§ Task goal: In the listing that follows, locate the line containing "IrCr; P4/mmm; r2SCAN;" and the line containing "SiB2O5; P212121; r2SCAN;". Retype exactly those two lines and every line between them, and nothing more.

★ ★ ★ ★ ★

SrPbSO6 in P312 by r2SCAN (remark: without LO-TO splitting) => ω_max(Γ) 713 1/cm
Nb4Mo3Ru intermetallic in Pmmm, No. 47 by LDA => computed VBM–CBM gap 0.00 eV
zinc monosulfide (ZnS) in P3m1, No. 156, -1% biaxial strain in the (10-10) plane by mBJ => computed smallest valence-to-conduction band gap at the same k-point 3.720 eV; vs observed: unstrained ZnS (β, F-43m): band gap 3.6 eV (0 K)
Hf2RuPd in Fm-3m by PBEsol => bulk modulus 187 GPa
InCuSb2 in Cmmm by TM => mean atomic volume 23.8 A^3/atom
W2SO5 in P4mm, +1.5% biaxial strain in the (110) plane, other dimensions held by PBE0 (remark: without LO-TO splitting) => ω_max(Γ) 1080 1/cm
SiS in Cmc21, +2% biaxial strain in the (010) plane by HSE06+D3(BJ) => mean atomic volume 21.8 A^3/atom
GeSi3O8 in P2/m by DD-PBE0 => computed smallest valence-to-conduction band gap at the same k-point 7.129 eV
Si4C3Ge in I-42m, No. 121, +0.8% uniaxial strain along [001] by PBEsol => mean atomic volume 12.5 A^3/atom
Cd2Si2AsN3 in C2, No. 5 by LDA (remark: doubtful: it includes the strain energy of another functional's geometry) => alloy formation enthalpy from the I-42d parent compounds CdSiAs2 and CdSiN2 138.0 meV per atom
Sr4NiPtCu2P4 in Imm2, No. 44 by PBEsol+DMFT => largest long-lived d-shell local moment in the paramagnetic state 0.084 μB, largest unscreened (instantaneous) d-shell local moment 0.925 μB, quasiparticle mass enhancement 1/Z 1.126
In3Te4 (indium telluride) in R-3m, No. 166, +1.5% uniaxial strain along [1-100] by LDA => DOS near EF (about ±0.2 eV) 0.253 states/eV per atom, E_strained − E_unstrained 1.196 meV per atom, longitudinal stress in uniaxial tension (+) or compression (−) 0.859 GPa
Crystal; Space group; Method; Result
AuAgF2; C2/m; r2SCAN+rVV10; total magnetic moment per atom 0.00 μB/atom
OsRe4C; Pmm2; r2SCAN, Reuss's bound at 300 K; BR (300 K, r2SCAN) 399.3 GPa
GaSbTe; R-3m; r2SCAN+rVV10; total magnetic moment per atom 0.00 μB/atom
Ni2Mg4GeO8; I4/mmm; HSE06; HSE06-calculated average altermagnetic (AM) splitting of opposite-spin bands 0.064 eV
LaGaAl; P6/mmm; r2SCAN; total magnetic moment per atom 0.00 μB/atom
ZrGdO4; P21/c; r2SCAN; E_form -3.27 eV atom⁻¹
AlFe2NbC2; P63/mmc; PBEsol; cell volume per atom 10.7 Å³/atom
IrCr; P4/mmm; r2SCAN; total magnetic moment per atom 0.00 μB/atom
FeLa2Te4; P21; r2SCAN+rVV10; "mass per unit volume 6.16 g/cm³; E_hull (compound itself excluded from the hull) 152 meV atom⁻¹; cohesive energy Ec 4.60 eV atom⁻¹"
SiB2O5; P212121; r2SCAN; total magnetic moment per atom 0.00 μB/atom
Pb3Se4; I212121; r2SCAN+rVV10; E_form -0.41 eV atom⁻¹
AlFe8(3-1-21) surface; R-3; r2SCAN; vacuum work function 3.99 eV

First-principles data

Task: estimate the r2SCAN+rVV10 result for an uncharged 180° domain wall in an NbOI2-type monolayer of NbOBr2 (at +2% strain along the metal-oxygen chain axis with the other axis held, started between two pairs of chains, two walls per 2 cells) (remark: not checked against measurements; the wall may be at a saddle, and functionals differ widely).
Answer: domain wall energy (negative if stripe domains are favored) 0.44 meV/Å and max. polar off-centering between DWs divided by the monodomain value 0.99

Task: estimate the r2SCAN+rVV10 result for an uncharged 180° domain wall in an SnS-type monolayer of SnS (at +2% strain along the armchair axis with the other axis held, started on a row with an upper metal, two walls per 10 cells) (remark: not checked against measurements; the wall may be at a saddle, and functionals differ widely).
Answer: domain wall energy (negative if stripe domains are favored) 71.46 meV/Å, wall width (from the steepest gradient between rows) 5.5 Å and max. polar off-centering between DWs divided by the monodomain value 1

Task: estimate the r2SCAN result for GaSnV2 [Cmmm].
Answer: volume 18.9 Å³ per atom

★ ★ ★ ★ ★

§ Exercise answer:
IrCr; P4/mmm; r2SCAN; total magnetic moment per atom 0.00 μB/atom
FeLa2Te4; P21; r2SCAN+rVV10; "mass per unit volume 6.16 g/cm³; E_hull (compound itself excluded from the hull) 152 meV atom⁻¹; cohesive energy Ec 4.60 eV atom⁻¹"
SiB2O5; P212121; r2SCAN; total magnetic moment per atom 0.00 μB/atom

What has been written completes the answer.